◆ **Instructions for the task**
Pick out each line below containing "Al₂O₃".

Stored data
{"formula": "amorphous Si53Y28Sr19 oxynitride with 32% N", "xc": "ML-r2SCAN", "remark": "a learned potential made the glass", "formation energy per atom (ΔE_f) [eV atom⁻¹]": -2.64}
{"formula": "amorphous Ge38As33Si29", "xc": "ML-r2SCAN+D3", "remark": "a learned potential made the glass", "formation energy per atom (ΔE_f) [eV atom⁻¹]": -0.19}
{"formula": "amorphous Si71Al29 oxynitride with 18% N", "xc": "ML-r2SCAN", "remark": "a learned potential made the glass", "formation energy per atom (ΔE_f) [eV atom⁻¹]": -2.56}
{"formula": "melt-quenched amorphous As₃₁Sb₁₇Te₅₂ (at.%)", "xc": "ML-r2SCAN+D3", "remark": "a learned potential made the glass", "formation energy per atom (ΔE_f) [eV atom⁻¹]": 0.08}
{"formula": "melt-quenched amorphous Ga₁₉Si₂₉Te₅₂ (at.%)", "xc": "ML-r2SCAN+D3", "remark": "a learned potential made the glass", "formation energy per atom (ΔE_f) [eV atom⁻¹]": -0.09}
{"formula": "melt-quenched amorphous Al₂O₃–SiO₂–La₂O₃ (28.8 mol% Al₂O₃, 56.1 mol% SiO₂, 15.1 mol% La₂O₃)", "xc": "ML-r2SCAN", "remark": "a learned potential made the glass", "formation energy per atom (ΔE_f) [eV atom⁻¹]": -3.19}
{"formula": "amorphous Si60Sr24Y16 oxynitride with 23% N", "xc": "ML-r2SCAN", "remark": "a learned potential made the glass", "formation energy per atom (ΔE_f) [eV atom⁻¹]": -2.72}
{"formula": "amorphous Si83Mg14Y3 oxide", "xc": "ML-r2SCAN", "remark": "a learned potential made the glass", "formation energy per atom (ΔE_f) [eV atom⁻¹]": -2.93}
{"formula": "melt-quenched amorphous Ga₁₁Se₈₉ (at.%)", "xc": "ML-r2SCAN+D3", "remark": "a learned potential made the glass", "formation energy per atom (ΔE_f) [eV atom⁻¹]": -0.07}
{"formula": "melt-quenched amorphous Ge₁₅Si₁₆Se₆₉ (at.%)", "xc": "ML-r2SCAN+D3", "remark": "a learned potential made the glass", "formation energy per atom (ΔE_f) [eV atom⁻¹]": -0.27}
{"formula": "melt-quenched amorphous Ti₀.₆₃Si₀.₂₁Mg₀.₁₆O₀.₉₂N₀.₆₁", "xc": "ML-r2SCAN", "remark": "a learned potential made the glass", "formation energy per atom (ΔE_f) [eV atom⁻¹]": -2.13}
{"formula": "melt-quenched amorphous Ge₀.₅₁Mg₀.₂₆Al₀.₁₂Ti₀.₁₁O₁.₁₄N₀.₃₆", "xc": "ML-r2SCAN", "remark": "a learned potential made the glass", "formation energy per atom (ΔE_f) [eV atom⁻¹]": -2.10}
{"formula": "melt-quenched amorphous La₂O₃-Y₂O₃-Ga₂O₃ (molar ratio 40:37:23)", "xc": "ML-r2SCAN", "remark": "a learned potential made the glass", "formation energy per atom (ΔE_f) [eV atom⁻¹]": -3.25}
{"formula": "melt-quenched amorphous SiO₂–La₂O₃–Ta₂O₅–Al₂O₃ (54 mol% SiO₂, 21.2 mol% La₂O₃, 15.3 mol% Ta₂O₅, 9.5 mol% Al₂O₃)", "xc": "ML-r2SCAN", "remark": "a learned potential made the glass", "formation energy per atom (ΔE_f) [eV atom⁻¹]": -3.22}
{"formula": "amorphous Ge13Si7S3Se77", "xc": "ML-r2SCAN+D3", "remark": "a learned potential made the glass", "formation energy per atom (ΔE_f) [eV atom⁻¹]": -0.13}
{"formula": "melt-quenched amorphous Ge₂₅Se₂₈S₄₇ (at.%)", "xc": "ML-r2SCAN+D3", "remark": "a learned potential made the glass", "formation energy per atom (ΔE_f) [eV atom⁻¹]": -0.17}
{"formula": "melt-quenched amorphous Ga₇Sb₄Se₂₈S₆₁ (at.%)", "xc": "ML-r2SCAN+D3", "remark": "a learned potential made the glass", "formation energy per atom (ΔE_f) [eV atom⁻¹]": -0.03}
{"formula": "amorphous La58As37Ti5 oxynitride with 10% N", "xc": "ML-r2SCAN", "remark": "a learned potential made the glass", "formation energy per atom (ΔE_f) [eV atom⁻¹]": -2.88}
{"formula": "melt-quenched amorphous Si₀.₇₅Ta₀.₂₅O₁.₈₂N₀.₂", "xc": "ML-r2SCAN", "remark": "a learned potential made the glass", "formation energy per atom (ΔE_f) [eV atom⁻¹]": -2.68}
{"formula": "amorphous Si37Ge12S51", "xc": "ML-r2SCAN+D3", "remark": "a learned potential made the glass", "formation energy per atom (ΔE_f) [eV atom⁻¹]": -0.37}
{"formula": "melt-quenched amorphous SiO₂–MgO–Al₂O₃–La₂O₃ (50.8 mol% SiO₂, 36.2 mol% MgO, 8.5 mol% Al₂O₃, 4.5 mol% La₂O₃)", "xc": "ML-r2SCAN", "remark": "a learned potential made the glass", "formation energy per atom (ΔE_f) [eV atom⁻¹]": -3.04}
{"formula": "melt-quenched amorphous Ge₁₅As₁₁Se₃₈S₃₆ (at.%)", "xc": "ML-r2SCAN+D3", "remark": "a learned potential made the glass", "formation energy per atom (ΔE_f) [eV atom⁻¹]": -0.10}
{"formula": "melt-quenched amorphous Al₂O₃–MgO–TiO₂ (48.1 mol% Al₂O₃, 43 mol% MgO, 8.9 mol% TiO₂)", "xc": "ML-r2SCAN", "remark": "a learned potential made the glass", "formation energy per atom (ΔE_f) [eV atom⁻¹]": -3.06}
{"formula": "melt-quenched amorphous SiO₂–Ta₂O₅–Al₂O₃ (58.2 mol% SiO₂, 24.1 mol% Ta₂O₅, 17.7 mol% Al₂O₃)", "xc": "ML-r2SCAN", "remark": "a learned potential made the glass", "formation energy per atom (ΔE_f) [eV atom⁻¹]": -2.96}
{"formula": "melt-quenched amorphous Si₀.₅₇Mg₀.₂₉Ti₀.₁₄O₁.₁N₀.₄₁", "xc": "ML-r2SCAN", "remark": "a learned potential made the glass", "formation energy per atom (ΔE_f) [eV atom⁻¹]": -2.41}
{"formula": "amorphous As28Ge7Se65", "xc": "ML-r2SCAN+D3", "remark": "a learned potential made the glass", "formation energy per atom (ΔE_f) [eV atom⁻¹]": -0.06}
{"formula": "amorphous Si45Ta40Al15 oxynitride with 17% N", "xc": "ML-r2SCAN", "remark": "a learned potential made the glass", "formation energy per atom (ΔE_f) [eV atom⁻¹]": -2.57}
{"formula": "amorphous Si67Al29La4 oxynitride with 22% N", "xc": "ML-r2SCAN", "remark": "a learned potential made the glass", "formation energy per atom (ΔE_f) [eV atom⁻¹]": -2.53}
{"formula": "amorphous Ga67Ta33 oxynitride with 28% N", "xc": "ML-r2SCAN", "remark": "a learned potential made the glass", "formation energy per atom (ΔE_f) [eV atom⁻¹]": -2.01}
{"formula": "melt-quenched amorphous Si₀.₅₉Ta₀.₄₁O₁.₇₇N₀.₂₉", "xc": "ML-r2SCAN", "remark": "a learned potential made the glass", "formation energy per atom (ΔE_f) [eV atom⁻¹]": -2.60}
{"formula": "melt-quenched amorphous As₂₇Sb₁₈Se₅₅ (at.%)", "xc": "ML-r2SCAN+D3", "remark": "a learned potential made the glass", "formation energy per atom (ΔE_f) [eV atom⁻¹]": -0.07}
{"formula": "melt-quenched amorphous Ge₄₀As₉Se₅₁ (at.%)", "xc": "ML-r2SCAN+D3", "remark": "a learned potential made the glass", "formation energy per atom (ΔE_f) [eV atom⁻¹]": -0.12}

◆ **Expected answer**
{"formula": "melt-quenched amorphous Al₂O₃–SiO₂–La₂O₃ (28.8 mol% Al₂O₃, 56.1 mol% SiO₂, 15.1 mol% La₂O₃)", "xc": "ML-r2SCAN", "remark": "a learned potential made the glass", "formation energy per atom (ΔE_f) [eV atom⁻¹]": -3.19}
{"formula": "melt-quenched amorphous SiO₂–La₂O₃–Ta₂O₅–Al₂O₃ (54 mol% SiO₂, 21.2 mol% La₂O₃, 15.3 mol% Ta₂O₅, 9.5 mol% Al₂O₃)", "xc": "ML-r2SCAN", "remark": "a learned potential made the glass", "formation energy per atom (ΔE_f) [eV atom⁻¹]": -3.22}
{"formula": "melt-quenched amorphous SiO₂–MgO–Al₂O₃–La₂O₃ (50.8 mol% SiO₂, 36.2 mol% MgO, 8.5 mol% Al₂O₃, 4.5 mol% La₂O₃)", "xc": "ML-r2SCAN", "remark": "a learned potential made the glass", "formation energy per atom (ΔE_f) [eV atom⁻¹]": -3.04}
{"formula": "melt-quenched amorphous Al₂O₃–MgO–TiO₂ (48.1 mol% Al₂O₃, 43 mol% MgO, 8.9 mol% TiO₂)", "xc": "ML-r2SCAN", "remark": "a learned potential made the glass", "formation energy per atom (ΔE_f) [eV atom⁻¹]": -3.06}
{"formula": "melt-quenched amorphous SiO₂–Ta₂O₅–Al₂O₃ (58.2 mol% SiO₂, 24.1 mol% Ta₂O₅, 17.7 mol% Al₂O₃)", "xc": "ML-r2SCAN", "remark": "a learned potential made the glass", "formation energy per atom (ΔE_f) [eV atom⁻¹]": -2.96}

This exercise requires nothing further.